**Exercise**.
Exactly the lines from the opening of the records through the line containing "coverage -0.70 eV |" should be copied, with both included.

(Extracted data entries)

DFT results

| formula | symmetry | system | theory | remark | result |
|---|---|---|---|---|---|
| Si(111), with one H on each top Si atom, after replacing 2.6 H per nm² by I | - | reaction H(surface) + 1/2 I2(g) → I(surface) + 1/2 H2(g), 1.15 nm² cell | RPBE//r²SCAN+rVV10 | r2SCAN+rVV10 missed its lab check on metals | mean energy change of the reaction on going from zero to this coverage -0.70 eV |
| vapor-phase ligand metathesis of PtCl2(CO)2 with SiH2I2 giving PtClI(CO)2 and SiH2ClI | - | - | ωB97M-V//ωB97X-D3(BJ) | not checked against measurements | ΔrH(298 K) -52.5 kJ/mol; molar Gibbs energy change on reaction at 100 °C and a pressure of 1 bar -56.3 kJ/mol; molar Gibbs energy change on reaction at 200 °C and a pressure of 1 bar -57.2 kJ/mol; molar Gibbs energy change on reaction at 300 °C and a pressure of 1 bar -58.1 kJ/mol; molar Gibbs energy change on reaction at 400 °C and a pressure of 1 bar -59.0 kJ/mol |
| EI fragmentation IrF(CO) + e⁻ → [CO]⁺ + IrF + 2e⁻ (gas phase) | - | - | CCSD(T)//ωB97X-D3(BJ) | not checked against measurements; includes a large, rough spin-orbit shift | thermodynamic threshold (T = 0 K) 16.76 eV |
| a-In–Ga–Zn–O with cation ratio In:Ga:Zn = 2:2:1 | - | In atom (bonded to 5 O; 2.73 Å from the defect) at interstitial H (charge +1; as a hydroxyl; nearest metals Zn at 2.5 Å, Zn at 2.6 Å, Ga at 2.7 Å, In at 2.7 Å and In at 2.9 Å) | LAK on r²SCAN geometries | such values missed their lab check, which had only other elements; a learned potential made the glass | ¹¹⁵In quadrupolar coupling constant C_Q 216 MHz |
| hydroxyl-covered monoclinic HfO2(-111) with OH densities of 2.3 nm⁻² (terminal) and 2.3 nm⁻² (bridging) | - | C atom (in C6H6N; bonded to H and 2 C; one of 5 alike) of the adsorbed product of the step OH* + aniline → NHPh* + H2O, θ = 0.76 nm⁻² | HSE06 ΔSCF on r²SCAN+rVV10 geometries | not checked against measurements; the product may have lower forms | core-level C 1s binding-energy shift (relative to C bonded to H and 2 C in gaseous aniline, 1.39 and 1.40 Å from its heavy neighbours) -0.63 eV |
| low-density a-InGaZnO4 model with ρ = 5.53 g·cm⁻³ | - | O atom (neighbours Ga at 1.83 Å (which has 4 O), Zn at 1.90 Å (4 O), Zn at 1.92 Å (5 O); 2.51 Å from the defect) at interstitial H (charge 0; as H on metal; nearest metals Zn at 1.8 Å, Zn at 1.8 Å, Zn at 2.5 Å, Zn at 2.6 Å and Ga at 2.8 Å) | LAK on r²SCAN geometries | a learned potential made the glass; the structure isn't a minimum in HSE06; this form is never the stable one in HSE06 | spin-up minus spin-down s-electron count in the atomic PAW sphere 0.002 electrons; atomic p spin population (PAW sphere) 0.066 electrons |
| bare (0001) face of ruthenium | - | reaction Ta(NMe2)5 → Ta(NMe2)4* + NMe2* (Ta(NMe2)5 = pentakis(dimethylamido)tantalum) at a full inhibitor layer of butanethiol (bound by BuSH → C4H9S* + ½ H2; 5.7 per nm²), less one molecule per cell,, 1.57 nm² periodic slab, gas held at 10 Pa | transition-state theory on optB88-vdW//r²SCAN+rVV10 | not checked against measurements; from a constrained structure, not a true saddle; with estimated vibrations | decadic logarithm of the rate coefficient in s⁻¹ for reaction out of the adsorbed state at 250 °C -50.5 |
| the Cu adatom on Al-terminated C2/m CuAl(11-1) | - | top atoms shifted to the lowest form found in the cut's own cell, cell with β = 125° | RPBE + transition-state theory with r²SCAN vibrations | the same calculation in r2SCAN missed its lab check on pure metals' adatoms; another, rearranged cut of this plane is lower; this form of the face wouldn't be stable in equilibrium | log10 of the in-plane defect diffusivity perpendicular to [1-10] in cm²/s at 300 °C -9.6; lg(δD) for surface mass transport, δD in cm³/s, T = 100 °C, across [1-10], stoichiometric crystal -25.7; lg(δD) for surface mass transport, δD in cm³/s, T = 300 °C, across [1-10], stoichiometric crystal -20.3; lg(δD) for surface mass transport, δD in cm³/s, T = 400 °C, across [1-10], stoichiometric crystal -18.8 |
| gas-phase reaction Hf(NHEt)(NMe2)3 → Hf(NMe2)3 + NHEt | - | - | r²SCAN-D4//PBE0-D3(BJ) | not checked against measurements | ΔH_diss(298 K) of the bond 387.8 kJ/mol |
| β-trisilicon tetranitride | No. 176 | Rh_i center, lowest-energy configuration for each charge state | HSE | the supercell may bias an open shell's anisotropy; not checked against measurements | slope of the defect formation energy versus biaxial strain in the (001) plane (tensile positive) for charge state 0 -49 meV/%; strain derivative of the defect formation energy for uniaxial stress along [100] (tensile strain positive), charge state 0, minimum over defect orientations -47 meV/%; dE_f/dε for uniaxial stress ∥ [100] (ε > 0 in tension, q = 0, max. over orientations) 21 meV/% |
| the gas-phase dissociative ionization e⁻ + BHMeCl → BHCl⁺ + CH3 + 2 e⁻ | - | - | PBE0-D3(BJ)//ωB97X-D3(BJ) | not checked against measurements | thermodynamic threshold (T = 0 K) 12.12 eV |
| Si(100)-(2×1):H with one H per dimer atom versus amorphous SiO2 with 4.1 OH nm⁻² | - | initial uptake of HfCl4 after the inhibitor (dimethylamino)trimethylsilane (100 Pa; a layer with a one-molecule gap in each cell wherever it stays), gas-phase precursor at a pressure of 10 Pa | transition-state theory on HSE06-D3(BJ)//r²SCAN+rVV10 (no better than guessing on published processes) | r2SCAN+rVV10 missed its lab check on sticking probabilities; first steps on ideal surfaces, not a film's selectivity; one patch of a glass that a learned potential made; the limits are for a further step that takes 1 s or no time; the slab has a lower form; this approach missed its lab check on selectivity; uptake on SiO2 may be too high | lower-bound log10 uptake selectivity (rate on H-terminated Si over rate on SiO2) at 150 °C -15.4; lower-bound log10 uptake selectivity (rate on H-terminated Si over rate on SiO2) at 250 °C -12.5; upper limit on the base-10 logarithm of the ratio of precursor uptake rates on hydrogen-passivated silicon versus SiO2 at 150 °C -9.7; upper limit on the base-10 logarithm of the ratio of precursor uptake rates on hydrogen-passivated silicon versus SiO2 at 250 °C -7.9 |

**Output for this task**.
DFT results

| formula | symmetry | system | theory | remark | result |
|---|---|---|---|---|---|
| Si(111), with one H on each top Si atom, after replacing 2.6 H per nm² by I | - | reaction H(surface) + 1/2 I2(g) → I(surface) + 1/2 H2(g), 1.15 nm² cell | RPBE//r²SCAN+rVV10 | r2SCAN+rVV10 missed its lab check on metals | mean energy change of the reaction on going from zero to this coverage -0.70 eV |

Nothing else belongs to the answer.